**TASK TO COMPLETE:** Take the data below and extract the lines from the one with "5. interface between" to the one with "6. rhombohedral Ni3Zr4", inclusive, exactly as written.

────────

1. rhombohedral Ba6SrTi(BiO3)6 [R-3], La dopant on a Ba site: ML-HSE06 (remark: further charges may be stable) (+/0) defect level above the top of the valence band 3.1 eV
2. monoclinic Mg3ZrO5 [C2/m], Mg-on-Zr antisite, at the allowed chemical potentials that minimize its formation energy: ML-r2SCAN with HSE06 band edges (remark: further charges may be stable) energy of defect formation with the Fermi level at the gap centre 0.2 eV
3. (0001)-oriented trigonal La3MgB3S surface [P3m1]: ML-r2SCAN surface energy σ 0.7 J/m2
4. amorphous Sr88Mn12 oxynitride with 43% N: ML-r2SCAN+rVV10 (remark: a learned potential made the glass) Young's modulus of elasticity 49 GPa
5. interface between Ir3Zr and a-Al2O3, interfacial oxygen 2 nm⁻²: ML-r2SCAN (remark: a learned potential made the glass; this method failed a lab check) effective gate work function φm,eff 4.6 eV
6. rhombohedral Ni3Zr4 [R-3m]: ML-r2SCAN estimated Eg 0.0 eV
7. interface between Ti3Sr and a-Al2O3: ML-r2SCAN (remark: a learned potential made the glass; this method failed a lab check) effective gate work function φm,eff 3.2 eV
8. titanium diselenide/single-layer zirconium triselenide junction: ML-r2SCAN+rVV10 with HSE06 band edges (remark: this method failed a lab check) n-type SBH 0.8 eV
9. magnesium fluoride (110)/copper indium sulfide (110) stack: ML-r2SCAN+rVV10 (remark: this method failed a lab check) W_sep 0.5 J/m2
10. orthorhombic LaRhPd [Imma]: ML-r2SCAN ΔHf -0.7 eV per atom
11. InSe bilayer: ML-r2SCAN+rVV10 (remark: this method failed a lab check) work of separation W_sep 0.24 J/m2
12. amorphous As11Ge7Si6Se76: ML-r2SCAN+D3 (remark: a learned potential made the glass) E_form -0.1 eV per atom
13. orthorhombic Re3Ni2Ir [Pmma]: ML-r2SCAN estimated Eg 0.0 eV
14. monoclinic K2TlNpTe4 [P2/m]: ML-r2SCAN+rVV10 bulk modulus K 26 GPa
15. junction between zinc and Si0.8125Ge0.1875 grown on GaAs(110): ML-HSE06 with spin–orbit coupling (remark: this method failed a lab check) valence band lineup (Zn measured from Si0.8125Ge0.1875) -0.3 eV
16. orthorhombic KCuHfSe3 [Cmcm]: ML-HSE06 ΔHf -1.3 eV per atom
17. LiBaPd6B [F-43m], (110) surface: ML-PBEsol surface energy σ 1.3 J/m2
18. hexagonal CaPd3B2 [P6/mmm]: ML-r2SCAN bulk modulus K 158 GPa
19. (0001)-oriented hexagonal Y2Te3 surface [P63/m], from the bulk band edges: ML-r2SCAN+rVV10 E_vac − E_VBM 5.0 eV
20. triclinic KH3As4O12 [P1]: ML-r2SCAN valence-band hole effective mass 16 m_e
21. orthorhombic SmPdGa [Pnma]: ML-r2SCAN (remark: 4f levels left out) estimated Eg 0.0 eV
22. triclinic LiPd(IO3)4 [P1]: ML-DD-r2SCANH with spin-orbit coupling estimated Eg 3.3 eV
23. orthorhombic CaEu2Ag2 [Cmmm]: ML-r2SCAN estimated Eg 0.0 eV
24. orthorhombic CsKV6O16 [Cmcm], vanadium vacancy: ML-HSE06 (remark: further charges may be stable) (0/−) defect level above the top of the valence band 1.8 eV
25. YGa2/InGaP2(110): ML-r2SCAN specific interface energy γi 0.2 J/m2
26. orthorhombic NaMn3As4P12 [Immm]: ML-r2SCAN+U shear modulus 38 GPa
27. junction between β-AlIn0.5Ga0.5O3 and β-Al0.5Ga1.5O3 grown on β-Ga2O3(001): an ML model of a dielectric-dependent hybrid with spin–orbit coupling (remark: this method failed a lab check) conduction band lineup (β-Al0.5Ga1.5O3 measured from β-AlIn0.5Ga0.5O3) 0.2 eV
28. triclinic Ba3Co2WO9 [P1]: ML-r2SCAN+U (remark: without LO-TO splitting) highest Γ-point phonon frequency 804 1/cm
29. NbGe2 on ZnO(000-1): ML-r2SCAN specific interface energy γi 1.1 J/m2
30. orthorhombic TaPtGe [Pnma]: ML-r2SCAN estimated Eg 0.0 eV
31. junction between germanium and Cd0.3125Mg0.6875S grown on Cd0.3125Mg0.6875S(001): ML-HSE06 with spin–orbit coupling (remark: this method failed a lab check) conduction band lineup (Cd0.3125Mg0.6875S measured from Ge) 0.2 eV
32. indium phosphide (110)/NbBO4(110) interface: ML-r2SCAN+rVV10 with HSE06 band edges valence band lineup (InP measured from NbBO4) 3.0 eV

────────

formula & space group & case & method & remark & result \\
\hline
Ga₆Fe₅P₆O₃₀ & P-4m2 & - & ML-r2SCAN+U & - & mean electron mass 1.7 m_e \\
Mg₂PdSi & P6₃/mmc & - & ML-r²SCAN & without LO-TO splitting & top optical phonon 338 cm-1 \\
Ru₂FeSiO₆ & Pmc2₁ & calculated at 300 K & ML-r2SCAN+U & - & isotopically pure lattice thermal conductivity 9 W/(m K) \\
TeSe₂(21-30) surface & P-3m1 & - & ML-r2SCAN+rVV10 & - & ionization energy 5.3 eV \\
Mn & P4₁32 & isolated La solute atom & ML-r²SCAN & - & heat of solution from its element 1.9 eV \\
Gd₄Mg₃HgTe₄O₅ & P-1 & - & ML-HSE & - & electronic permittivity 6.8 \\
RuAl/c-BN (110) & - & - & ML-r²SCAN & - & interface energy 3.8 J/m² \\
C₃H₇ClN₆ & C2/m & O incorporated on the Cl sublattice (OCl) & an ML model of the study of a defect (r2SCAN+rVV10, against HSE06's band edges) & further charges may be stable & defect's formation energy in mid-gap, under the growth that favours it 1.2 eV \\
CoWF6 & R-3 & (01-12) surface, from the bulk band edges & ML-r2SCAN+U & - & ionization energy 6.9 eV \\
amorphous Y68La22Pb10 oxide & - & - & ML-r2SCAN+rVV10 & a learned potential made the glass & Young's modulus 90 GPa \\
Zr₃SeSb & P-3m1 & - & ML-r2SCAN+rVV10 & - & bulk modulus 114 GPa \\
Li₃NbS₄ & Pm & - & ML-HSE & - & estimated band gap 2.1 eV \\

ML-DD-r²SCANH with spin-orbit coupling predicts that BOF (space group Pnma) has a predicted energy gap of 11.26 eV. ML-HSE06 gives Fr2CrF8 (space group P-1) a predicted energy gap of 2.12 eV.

────────

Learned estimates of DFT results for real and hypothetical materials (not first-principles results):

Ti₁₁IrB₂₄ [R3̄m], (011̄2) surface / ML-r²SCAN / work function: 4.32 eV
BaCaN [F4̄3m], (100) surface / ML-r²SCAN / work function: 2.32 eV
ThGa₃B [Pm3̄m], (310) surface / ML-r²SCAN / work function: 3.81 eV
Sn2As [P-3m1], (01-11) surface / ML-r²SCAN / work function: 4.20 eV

────────

**THE COMPLETED TASK:**
5. interface between Ir3Zr and a-Al2O3, interfacial oxygen 2 nm⁻²: ML-r2SCAN (remark: a learned potential made the glass; this method failed a lab check) effective gate work function φm,eff 4.6 eV
6. rhombohedral Ni3Zr4 [R-3m]: ML-r2SCAN estimated Eg 0.0 eV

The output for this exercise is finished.